- [TASK DESCRIPTION]:
Write out only the lines running from the one that contains "L21 AlCu2Ti &" to the end of the material, both ends included.

- [DATA SHOWN]:
r²SCAN predicts that an In atom (bonded to 6 O; 3.89 Å from the defect) at an O vacancy (charge 0; the missing O was bonded to 1 In, 1 Ga and 2 Zn; nearest metals Ga at 1.7 Å, In at 1.8 Å, Zn at 2.5 Å, Zn at 2.6 Å and Ga at 3.4 Å) in amorphous InGaZnO4 (cooled at 270 K/ps) (remark: such values missed their lab check, which had only other elements; a learned potential made the glass; the sign means little, as η is near 1) has a C_Q(¹¹⁵In) of 180 MHz and a η_Q of 0.99.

Calculations on TlMnCrCl6 (F-43m) (transition: Curie) with r2SCAN+U+rVV10 fit to orders, Monte Carlo yield a Curie temperature by the fit to orders of 189 K.
Calculations on AgMnIO₆ (P312, No. 149) (transition: Curie) with r2SCAN+U fit to orders, Monte Carlo yield a Curie temperature by the fit to orders of 29 K.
Compound & Symmetry & Case & Functional & Remark & WF [eV] \\
\hline
HfZr2N (hafnium zirconium nitride) & Cmc21 & (100) surface, 4.8 Å thick layer & r2SCAN meta-GGA & - & 3.22 \\
LaCu2 & - & (110) film, about 13 Å thick, with Ag for the outermost Cu & vdW-DF-cx & - & 3.12 \\
XA-type AlFeMn2 & - & (110) surface, 6.0 Å thick layer & DFT (PBEsol) & doubtful & 4.90 \\
Ti2RhC (titanium rhodium carbide) & R-3m & (11-20) surface, 7.4 Å thick layer & DFT (PBEsol) & - & 3.62 \\
TaV5C4 (tantalum vanadium carbide) & C2/m & (100) surface, 12.3 Å thick layer & HSE06 hybrid DFT & - & 4.44 \\
CaS2O6 & - & substitutional Na on the Ca site in a sheet, substitution level 1/4 & r2SCAN+D3(BJ) & - & 8.15 \\
SrPtAl2Si (strontium platinum aluminum silicide) & I4mm & (100) surface, 8.4 Å thick layer & DFT (PBEsol) & - & 3.87 \\
intermetallic VRu3 & P63/mmc & (10-10) surface, 9.3 Å thick layer & HISS & - & 4.50 \\
tetragonal Al3PdCe & - & (100) surface, 4.3 Å thick layer & r2SCAN meta-GGA & - & 4.21 \\
intermetallic TiMnIrZn & - & (110) film, around 8 angstroms thick, outermost titanium swapped out for tantalum & HISS & doubtful & 4.76 \\
WMoS2Te2 & - & Cl substituting for S (next to 1 Mo and 2 W) in a sheet, 1 in 12 & DFT (PBEsol) & doubtful & 3.26 \\
intermetallic CoPt2Cu & - & (110) film, slab thickness of about 8 Å & HSE06 hybrid DFT & - & 4.97 \\
Ta2ReS5Se & Cm & sheet, 2 layers & DFT-LDA & doubtful & 6.12 \\
CuAl4 & R-3m & (0001) surface, 11.1 Å film & DFT-LDA & - & 3.89 \\
SrCrNiP2 & I-4m2 & (100) surface, 3.8 Å film & r2SCAN meta-GGA & doubtful & 4.33 \\
Mg2LaPt & Cmcm & (010) surface, 5.2 Å film & r2SCAN+SOC & - & 2.71 \\
intermetallic Y5Sc4Rh4 & I4/m & (101) surface, 11.8 Å thick layer & r2SCAN+rVV10+SOC & - & 3.15 \\
WGeAs & C2/m & (010) surface, 4.9 Å thick layer & HISS & doubtful & 4.86 \\
PdBaGeSi2 & I4mm & (100) surface, 8.8 Å thick layer & HSE06 hybrid DFT & - & 3.64 \\
intermetallic Pt4Cu5Al & P-1 & (001) surface, 11.5 Å thick layer & DFT (PBEsol) & - & 5.12 \\
intermetallic YPd2Ga & - & (100) film, around 7 angstroms thick, outermost gallium swapped out for indium & HISS & - & 4.35 \\
intermetallic MgTi2Mo & P4/mmm & (110) surface, 11.4 Å thick layer & r2SCAN+rVV10 & - & 4.36 \\
L21 AlCu2Ti & - & (110) surface, 8.4 Å thick layer & r2SCAN meta-GGA & - & 4.62 \\
intermetallic NbPd2Al3 & P4/mmm & (101) surface, 5.6 Å thick layer & r2SCAN+SOC & - & 4.47 \\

Simulation summary

compound; case; experiment; theory; Curie temperature from exchange parameters fitted to energies of magnetic configurations [K]
pyrochlore In2Mn2O7; transition: Curie; Curie temperature 120 K (pyrochlore); r²SCAN+U fit to orders, Monte Carlo; 132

Computed values

titanium rhodium germanide TiRhGe in P63/mmc, hexagonal
functional: PBEsol
enthalpy of formation: -0.79 eV per atom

Computed values

Mo(111) with adsorbed CH3NCH was studied in rev-vdW-DF2, where its net atoms-in-molecules (AIM) charge of the adsorbate equals -1.10 e, its Δφ on adsorption at 1.2 nm² per adsorbate equals -0.40 eV and its highest harmonic wavenumber of the adsorbate equals 3030 cm^-1.
Ru(CO)(ads) on CO-precovered Ru(0001) with a CO areal density of 7.9 × 10^14 cm⁻² (cell cross-section 1.02 nm^2) was studied in rev-vdW-DF2 (remark: an adsorbed state may be short-lived), where its net atoms-in-molecules (AIM) charge of the adsorbate equals -0.09 e, its adsorption-induced work function change equals 0.02 eV and its highest harmonic wavenumber of the adsorbate equals 1800 cm^-1.
Me2S2 adsorbed on α-cristobalite SiO2(101) with 4.9 single silanols per nm² (adsorbed as the whole molecule, 0.61 per square nanometre) was studied in r2SCAN+rVV10, where its net QTAIM charge of the adsorbate equals 0.09 e and its adsorption-induced vacuum level shift equals -0.50 eV.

- [EXERCISE OUTPUT]:
L21 AlCu2Ti & - & (110) surface, 8.4 Å thick layer & r2SCAN meta-GGA & - & 4.62 \\
intermetallic NbPd2Al3 & P4/mmm & (101) surface, 5.6 Å thick layer & r2SCAN+SOC & - & 4.47 \\

Simulation summary

compound; case; experiment; theory; Curie temperature from exchange parameters fitted to energies of magnetic configurations [K]
pyrochlore In2Mn2O7; transition: Curie; Curie temperature 120 K (pyrochlore); r²SCAN+U fit to orders, Monte Carlo; 132

Computed values

titanium rhodium germanide TiRhGe in P63/mmc, hexagonal
functional: PBEsol
enthalpy of formation: -0.79 eV per atom

Computed values

Mo(111) with adsorbed CH3NCH was studied in rev-vdW-DF2, where its net atoms-in-molecules (AIM) charge of the adsorbate equals -1.10 e, its Δφ on adsorption at 1.2 nm² per adsorbate equals -0.40 eV and its highest harmonic wavenumber of the adsorbate equals 3030 cm^-1.
Ru(CO)(ads) on CO-precovered Ru(0001) with a CO areal density of 7.9 × 10^14 cm⁻² (cell cross-section 1.02 nm^2) was studied in rev-vdW-DF2 (remark: an adsorbed state may be short-lived), where its net atoms-in-molecules (AIM) charge of the adsorbate equals -0.09 e, its adsorption-induced work function change equals 0.02 eV and its highest harmonic wavenumber of the adsorbate equals 1800 cm^-1.
Me2S2 adsorbed on α-cristobalite SiO2(101) with 4.9 single silanols per nm² (adsorbed as the whole molecule, 0.61 per square nanometre) was studied in r2SCAN+rVV10, where its net QTAIM charge of the adsorbate equals 0.09 e and its adsorption-induced vacuum level shift equals -0.50 eV.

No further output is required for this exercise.